• [TO DO]
Output the opening lines of the records exactly. End with the line that contains "(10-11) NiAs-type titanium".

(Collected data entries)

ZrAuZn4 (space group P6/mmm), (0001) surface, ending in half a plane of Au over 2 Zn | r2SCAN meta-GGA | outer atoms move out from slab middle (Au) -0.36 Å
(001) Al2 Ca3 Cu4 surface (space group C2/m, monoclinic), Ca-terminated, with Cu beneath | r2SCAN meta-GGA | outer atoms move out from slab middle (Ca) 0.12 Å
(010) C2H2AgClN2S2 surface (space group P212121, orthorhombic), terminated by H (out of NH), with Cl, S, AgC, N (out of NH) and C beneath | r2SCAN+rVV10 | outer atoms move out from slab middle (H) 0.01 Å
Cu2ZnSnS4 (space group Pmn21), (210) surface, ending in Cu2ZnSnS4 over Cu2ZnSnS4 | r2SCAN meta-GGA | outer atoms move out from slab middle (Sn) 0.43 Å | outer atoms move out from slab middle (Zn) -0.56 Å | outer atoms move out from slab middle (Cu) -0.62 Å
(010) double perovskite La2ZnRhO6 surface, terminated by half a layer of O, with half a layer of O, La, O, ZnRh, O, La, 2 O, 2 O and La beneath | r2SCAN meta-GGA | outer atoms move out from slab middle (O) -0.16 Å
Th5Bi3 (space group P63/mcm), (0001) surface, ending in half a plane of Th over Th3Bi3 | r2SCAN+rVV10 | outer atoms move out from slab middle (Th) -0.12 Å
(10-10) Ga1 La1 Zn1 surface (space group P63/mmc, hexagonal), terminated by half a layer of La, with ZnGa beneath | r2SCAN meta-GGA | outer atoms move out from slab middle (La) -0.04 Å
(10-11) NiAs-type titanium arsenide surface (space group P63/mmc, hexagonal), terminated by half a layer of Ti, with As beneath | r2SCAN meta-GGA | outer atoms move out from slab middle (Ti) -0.49 Å
(10-10) yttrium scandate surface (space group P63/mmc, hexagonal), ScO2-terminated, with Y2O2 beneath | r2SCAN meta-GGA | outer atoms move out from slab middle (Sc) -0.22 Å | outer atoms move out from slab middle (O) -0.01 Å
(101) dicalcium cuprate surface (space group Immm, orthorhombic), Ca-terminated, with O beneath | r2SCAN meta-GGA | outer atoms move out from slab middle (Ca) -0.25 Å
(110) C1 Ti3 Zn1 surface (space group Pm-3m, cubic), terminated by half a layer of Ti, with TiZnC beneath | r2SCAN meta-GGA | outer atoms move out from slab middle (Ti) -0.42 Å
(001) As1 Cr1 Mn1 surface (space group P4/nmm, tetragonal), Mn-terminated, with As beneath | r2SCAN meta-GGA | outer atoms move out from slab middle (Mn) -0.17 Å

• [EXERCISE SOLUTION]
ZrAuZn4 (space group P6/mmm), (0001) surface, ending in half a plane of Au over 2 Zn | r2SCAN meta-GGA | outer atoms move out from slab middle (Au) -0.36 Å
(001) Al2 Ca3 Cu4 surface (space group C2/m, monoclinic), Ca-terminated, with Cu beneath | r2SCAN meta-GGA | outer atoms move out from slab middle (Ca) 0.12 Å
(010) C2H2AgClN2S2 surface (space group P212121, orthorhombic), terminated by H (out of NH), with Cl, S, AgC, N (out of NH) and C beneath | r2SCAN+rVV10 | outer atoms move out from slab middle (H) 0.01 Å
Cu2ZnSnS4 (space group Pmn21), (210) surface, ending in Cu2ZnSnS4 over Cu2ZnSnS4 | r2SCAN meta-GGA | outer atoms move out from slab middle (Sn) 0.43 Å | outer atoms move out from slab middle (Zn) -0.56 Å | outer atoms move out from slab middle (Cu) -0.62 Å
(010) double perovskite La2ZnRhO6 surface, terminated by half a layer of O, with half a layer of O, La, O, ZnRh, O, La, 2 O, 2 O and La beneath | r2SCAN meta-GGA | outer atoms move out from slab middle (O) -0.16 Å
Th5Bi3 (space group P63/mcm), (0001) surface, ending in half a plane of Th over Th3Bi3 | r2SCAN+rVV10 | outer atoms move out from slab middle (Th) -0.12 Å
(10-10) Ga1 La1 Zn1 surface (space group P63/mmc, hexagonal), terminated by half a layer of La, with ZnGa beneath | r2SCAN meta-GGA | outer atoms move out from slab middle (La) -0.04 Å
(10-11) NiAs-type titanium arsenide surface (space group P63/mmc, hexagonal), terminated by half a layer of Ti, with As beneath | r2SCAN meta-GGA | outer atoms move out from slab middle (Ti) -0.49 Å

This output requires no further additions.